• Exercise directions
After finding the line with "Q: What does optB88-vdW" in the entries below, retype exactly each line from there through the line with "Task: estimate the HSE03", including that final line.

• Saved data entries

>>>>

First-principles data

Task: estimate the r2SCAN+SOC result for Y3Ir2Pd (space group Cmmm).
Answer: density of electronic states g(E) within roughly 0.4 eV on either side of the Fermi level 0.431 states/eV per atom

Q: What does DFT-r2SCAN give for the (110) surface plane of In2SbSe (space group No. 123) (5.9 Å slab) (remark: doubtful)?
A: The E_vac − EF is 4.77 eV.

Q: What does optB88-vdW give for the (100) surface plane of Ag3GaSr (space group No. 107) (7.0 Å slab)?
A: The theoretical Eg is 0.00 eV.

Task: estimate the HSE03 result for the (010) surface plane of HgMgSe2 (space group No. 8) (4.3 Å slab).
Answer: theoretical lowest direct band-gap energy E_dir 2.606 eV

Task: estimate the DFT-PBEsol result for molybdenum incorporated on the platinum sublattice in pyrite platinum pernitride (1 in every 16 substituted) (remark: doubtful: the moment doesn't fit the electron count, so bands are partly filled on this k-mesh).
Answer: total magnetization of the cell 2.374 μB and maximum local spin moment 1.426 μB

Q: What does PET-MAD-S 1.6 (machine-learned potential) give for Ag3AlCuTi (space group No. 38)?
A: The highest zone-center phonon frequency of the computed cell is 268.4 1/cm and the excess enthalpy over a mechanical mixture of Cmmm TiCu4Al and Cmmm TiAg4Al is 42.15 meV atom⁻¹.

Q: What does DFT-PBEsol give for the (110) surface plane of Mo5Nb4W (space group No. 123) (6.8 Å slab)?
A: The theoretical Eg is 0.00 eV.

Task: estimate the DFT-PBEsol result for MgTaPt2 (space group P4/mmm).
Answer: density of electronic states g(E) within roughly 0.2 eV on either side of the Fermi level 0.367 states/eV per atom, Fermi velocity averaged over the Fermi surface 6.459 10⁵ m/s, polycrystalline shear modulus in the Voigt-Reuss-Hill approximation 96.05 GPa, Young's modulus (Voigt–Reuss–Hill average) 244.4 GPa, second-order elastic constant C11 344.7 GPa and second-order elastic constant C12 81.35 GPa

Task: estimate the r2SCAN+SOC result for Te substituting for Se (3-fold site) in SrMo6Se8 (space group R-3) (1 in 16).
Answer: density of electronic states g(E) within roughly 0.4 eV on either side of the Fermi level 0.362 states/eV per atom

Q: What does HSEsol give for palladium incorporated on the rhodium sublattice in AlCuRhSc (space group No. 216) (1 in every 8 substituted)?
A: The density of electronic states g(E) within roughly 0.4 eV on either side of the Fermi level is 0.414 states/eV per atom.

Task: estimate the DFT-r2SCAN result for the (100) surface of Hf4AlP (space group I422) (6.5 Å film).
Answer: mean distance to the closest neighbouring atom 2.654 angstrom, distance between the top and bottom atomic planes of the slab 4.901 angstrom and smallest interatomic separation 2.618 angstrom

Q: What does PET-OMAD-S (machine-learned potential) give for the (001) surface of Ta (space group Im-3m) (11.5 Å film)?
A: The E_surf is 2.77 J m-2.
When Ta (bcc, Im-3m) is measured, the mean surface energy is 2.8 J/m².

<<<<

• Exercise response
Q: What does optB88-vdW give for the (100) surface plane of Ag3GaSr (space group No. 107) (7.0 Å slab)?
A: The theoretical Eg is 0.00 eV.

Task: estimate the HSE03 result for the (010) surface plane of HgMgSe2 (space group No. 8) (4.3 Å slab).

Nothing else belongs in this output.